### Task description
Below are some records. Pull every line that contains the word "Pnma".

*** Opening Task input ***

We ran r2SCAN+U on NiCr2O4 (space group Ima2) and found that its vibrational contribution to the free energy at 50 K is 75 meV/atom, its vibrational contribution to the free energy at 100 K is 74 meV/atom, its vibrational contribution to the free energy at 200 K is 68 meV/atom, its vibrational contribution to the free energy at 298 K is 55 meV/atom, its vibrational contribution to the free energy at 600 K is -17 meV/atom and its vibrational contribution to the free energy at 1000 K is -168 meV/atom.

When BiMg2ScO6 (space group R3) is calculated with DFT (r2SCAN), the vibrational contribution to the free energy at 50 K is 68 meV/atom, the vibrational contribution to the free energy at 100 K is 67 meV/atom, the vibrational contribution to the free energy at 200 K is 60 meV/atom, the vibrational contribution to the free energy at 298 K is 46 meV/atom, the vibrational contribution to the free energy at 600 K is -32 meV/atom and the vibrational contribution to the free energy at 1000 K is -192 meV/atom.

We ran r2SCAN+rVV10 on Bi2 Sb1 Se3 (space group P-3m1) and found that its vibrational contribution to the free energy at 50 K is 17 meV/atom, its vibrational contribution to the free energy at 100 K is 9 meV/atom, its vibrational contribution to the free energy at 200 K is -21 meV/atom, its vibrational contribution to the free energy at 298 K is -63 meV/atom, its vibrational contribution to the free energy at 600 K is -237 meV/atom and its vibrational contribution to the free energy at 1000 K is -527 meV/atom.

We ran DFT (r2SCAN) on Al3 Ir1 (space group P63/mmc) and found that its vibrational contribution to the free energy at 50 K is 46 meV/atom, its vibrational contribution to the free energy at 100 K is 43 meV/atom, its vibrational contribution to the free energy at 200 K is 30 meV/atom, its vibrational contribution to the free energy at 298 K is 8 meV/atom, its vibrational contribution to the free energy at 600 K is -101 meV/atom and its vibrational contribution to the free energy at 1000 K is -303 meV/atom.

When C1 Ge1 Mn3 (space group I4/mcm) is calculated with DFT (r2SCAN), the vibrational contribution to the free energy at 50 K is 53 meV/atom, the vibrational contribution to the free energy at 100 K is 51 meV/atom, the vibrational contribution to the free energy at 200 K is 40 meV/atom, the vibrational contribution to the free energy at 298 K is 20 meV/atom, the vibrational contribution to the free energy at 600 K is -80 meV/atom and the vibrational contribution to the free energy at 1000 K is -270 meV/atom.

When Ca2TiO4 (space group Pnma) is calculated with DFT (r2SCAN), the vibrational contribution to the free energy at 50 K is 66 meV/atom, the vibrational contribution to the free energy at 100 K is 64 meV/atom, the vibrational contribution to the free energy at 200 K is 56 meV/atom, the vibrational contribution to the free energy at 298 K is 40 meV/atom, the vibrational contribution to the free energy at 600 K is -45 meV/atom and the vibrational contribution to the free energy at 1000 K is -214 meV/atom.

We ran DFT (r2SCAN) on Al1 Cu1 La2 S5 (space group Cmc21) and found that its vibrational contribution to the free energy at 50 K is 37 meV/atom, its vibrational contribution to the free energy at 100 K is 34 meV/atom, its vibrational contribution to the free energy at 200 K is 17 meV/atom, its vibrational contribution to the free energy at 298 K is -10 meV/atom, its vibrational contribution to the free energy at 600 K is -133 meV/atom and its vibrational contribution to the free energy at 1000 K is -356 meV/atom.

We ran r2SCAN+U+rVV10 on α-CoI2 (space group P-3m1) and found that its vibrational contribution to the free energy at 50 K is 17 meV/atom, its vibrational contribution to the free energy at 100 K is 10 meV/atom, its vibrational contribution to the free energy at 200 K is -20 meV/atom, its vibrational contribution to the free energy at 298 K is -62 meV/atom, its vibrational contribution to the free energy at 600 K is -234 meV/atom and its vibrational contribution to the free energy at 1000 K is -523 meV/atom.

We ran DFT (r2SCAN) on ScSn2 (space group I41/amd) and found that its vibrational contribution to the free energy at 50 K is 23 meV/atom, its vibrational contribution to the free energy at 100 K is 17 meV/atom, its vibrational contribution to the free energy at 200 K is -7 meV/atom, its vibrational contribution to the free energy at 298 K is -43 meV/atom, its vibrational contribution to the free energy at 600 K is -197 meV/atom and its vibrational contribution to the free energy at 1000 K is -461 meV/atom.

When C10H8O6Zn (space group C2/c) is calculated with r2SCAN+rVV10, the vibrational contribution to the free energy at 50 K is 190 meV/atom, the vibrational contribution to the free energy at 100 K is 188 meV/atom, the vibrational contribution to the free energy at 200 K is 182 meV/atom, the vibrational contribution to the free energy at 298 K is 173 meV/atom, the vibrational contribution to the free energy at 600 K is 122 meV/atom and the vibrational contribution to the free energy at 1000 K is 16 meV/atom.

When Ca3 P1 Sb1 (space group Pnma) is calculated with r2SCAN+rVV10, the vibrational contribution to the free energy at 50 K is 29 meV/atom, the vibrational contribution to the free energy at 100 K is 25 meV/atom, the vibrational contribution to the free energy at 200 K is 3 meV/atom, the vibrational contribution to the free energy at 298 K is -29 meV/atom, the vibrational contribution to the free energy at 600 K is -170 meV/atom and the vibrational contribution to the free energy at 1000 K is -416 meV/atom.

When As1 Ca2 N1 Zn1 (space group P21/m) is calculated with DFT (r2SCAN), the vibrational contribution to the free energy at 50 K is 41 meV/atom, the vibrational contribution to the free energy at 100 K is 38 meV/atom, the vibrational contribution to the free energy at 200 K is 23 meV/atom, the vibrational contribution to the free energy at 298 K is -3 meV/atom, the vibrational contribution to the free energy at 600 K is -121 meV/atom and the vibrational contribution to the free energy at 1000 K is -336 meV/atom.

When O3 Te1 (space group C2/m) is calculated with r2SCAN+rVV10, the vibrational contribution to the free energy at 50 K is 79 meV/atom, the vibrational contribution to the free energy at 100 K is 77 meV/atom, the vibrational contribution to the free energy at 200 K is 69 meV/atom, the vibrational contribution to the free energy at 298 K is 55 meV/atom, the vibrational contribution to the free energy at 600 K is -21 meV/atom and the vibrational contribution to the free energy at 1000 K is -177 meV/atom.

When F6 K3 N1 O3 Si1 (space group P63/mmc) is calculated with DFT (r2SCAN), the vibrational contribution to the free energy at 50 K is 70 meV/atom, the vibrational contribution to the free energy at 100 K is 67 meV/atom, the vibrational contribution to the free energy at 200 K is 53 meV/atom, the vibrational contribution to the free energy at 298 K is 31 meV/atom, the vibrational contribution to the free energy at 600 K is -71 meV/atom and the vibrational contribution to the free energy at 1000 K is -260 meV/atom.

We ran r2SCAN+rVV10 on Cd4SeS3 (space group R3m) and found that its vibrational contribution to the free energy at 50 K is 29 meV/atom, its vibrational contribution to the free energy at 100 K is 23 meV/atom, its vibrational contribution to the free energy at 200 K is -1 meV/atom, its vibrational contribution to the free energy at 298 K is -35 meV/atom, its vibrational contribution to the free energy at 600 K is -184 meV/atom and its vibrational contribution to the free energy at 1000 K is -440 meV/atom.

We ran r2SCAN+U on Mn2 O4 Sn1 (space group Imma) and found that its vibrational contribution to the free energy at 50 K is 61 meV/atom, its vibrational contribution to the free energy at 100 K is 59 meV/atom, its vibrational contribution to the free energy at 200 K is 50 meV/atom, its vibrational contribution to the free energy at 298 K is 33 meV/atom, its vibrational contribution to the free energy at 600 K is -56 meV/atom and its vibrational contribution to the free energy at 1000 K is -231 meV/atom.

When Cd2TeSe (space group R3m) is calculated with r2SCAN+rVV10, the vibrational contribution to the free energy at 50 K is 18 meV/atom, the vibrational contribution to the free energy at 100 K is 10 meV/atom, the vibrational contribution to the free energy at 200 K is -20 meV/atom, the vibrational contribution to the free energy at 298 K is -63 meV/atom, the vibrational contribution to the free energy at 600 K is -236 meV/atom and the vibrational contribution to the free energy at 1000 K is -526 meV/atom.

When H6 Pt1 Rb2 (space group Fm-3m) is calculated with DFT (r2SCAN), the vibrational contribution to the free energy at 50 K is 143 meV/atom, the vibrational contribution to the free energy at 100 K is 140 meV/atom, the vibrational contribution to the free energy at 200 K is 127 meV/atom, the vibrational contribution to the free energy at 298 K is 108 meV/atom, the vibrational contribution to the free energy at 600 K is 27 meV/atom and the vibrational contribution to the free energy at 1000 K is -124 meV/atom.

We ran r2SCAN+U on Bi1 Ni1 O6 Ta1 (space group P42nm) and found that its vibrational contribution to the free energy at 50 K is 64 meV/atom, its vibrational contribution to the free energy at 100 K is 63 meV/atom, its vibrational contribution to the free energy at 200 K is 53 meV/atom, its vibrational contribution to the free energy at 298 K is 36 meV/atom, its vibrational contribution to the free energy at 600 K is -53 meV/atom and its vibrational contribution to the free energy at 1000 K is -226 meV/atom.

We ran r2SCAN+rVV10 on Ruddlesden-Popper Ba3Zr2S7 (space group P42/mnm) and found that its vibrational contribution to the free energy at 50 K is 30 meV/atom, its vibrational contribution to the free energy at 100 K is 25 meV/atom, its vibrational contribution to the free energy at 200 K is 3 meV/atom, its vibrational contribution to the free energy at 298 K is -30 meV/atom, its vibrational contribution to the free energy at 600 K is -173 meV/atom and its vibrational contribution to the free energy at 1000 K is -422 meV/atom.

When Al4TiO8 (space group C2/m) is calculated with DFT (r2SCAN), the vibrational contribution to the free energy at 50 K is 88 meV/atom, the vibrational contribution to the free energy at 100 K is 88 meV/atom, the vibrational contribution to the free energy at 200 K is 84 meV/atom, the vibrational contribution to the free energy at 298 K is 74 meV/atom, the vibrational contribution to the free energy at 600 K is 12 meV/atom and the vibrational contribution to the free energy at 1000 K is -122 meV/atom.

When Ag2 F6 Hf1 (space group P-62m) is calculated with DFT (r2SCAN), the vibrational contribution to the free energy at 50 K is 44 meV/atom, the vibrational contribution to the free energy at 100 K is 41 meV/atom, the vibrational contribution to the free energy at 200 K is 25 meV/atom, the vibrational contribution to the free energy at 298 K is 0.0 meV/atom, the vibrational contribution to the free energy at 600 K is -117 meV/atom and the vibrational contribution to the free energy at 1000 K is -329 meV/atom.

When O7 Si2 Sr2 Zn1 (space group P-421m) is calculated with DFT (r2SCAN), the vibrational contribution to the free energy at 50 K is 77 meV/atom, the vibrational contribution to the free energy at 100 K is 75 meV/atom, the vibrational contribution to the free energy at 200 K is 66 meV/atom, the vibrational contribution to the free energy at 298 K is 49 meV/atom, the vibrational contribution to the free energy at 600 K is -37 meV/atom and the vibrational contribution to the free energy at 1000 K is -203 meV/atom.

*** Closing Task input ***

### Output of the task
When Ca2TiO4 (space group Pnma) is calculated with DFT (r2SCAN), the vibrational contribution to the free energy at 50 K is 66 meV/atom, the vibrational contribution to the free energy at 100 K is 64 meV/atom, the vibrational contribution to the free energy at 200 K is 56 meV/atom, the vibrational contribution to the free energy at 298 K is 40 meV/atom, the vibrational contribution to the free energy at 600 K is -45 meV/atom and the vibrational contribution to the free energy at 1000 K is -214 meV/atom.
When Ca3 P1 Sb1 (space group Pnma) is calculated with r2SCAN+rVV10, the vibrational contribution to the free energy at 50 K is 29 meV/atom, the vibrational contribution to the free energy at 100 K is 25 meV/atom, the vibrational contribution to the free energy at 200 K is 3 meV/atom, the vibrational contribution to the free energy at 298 K is -29 meV/atom, the vibrational contribution to the free energy at 600 K is -170 meV/atom and the vibrational contribution to the free energy at 1000 K is -416 meV/atom.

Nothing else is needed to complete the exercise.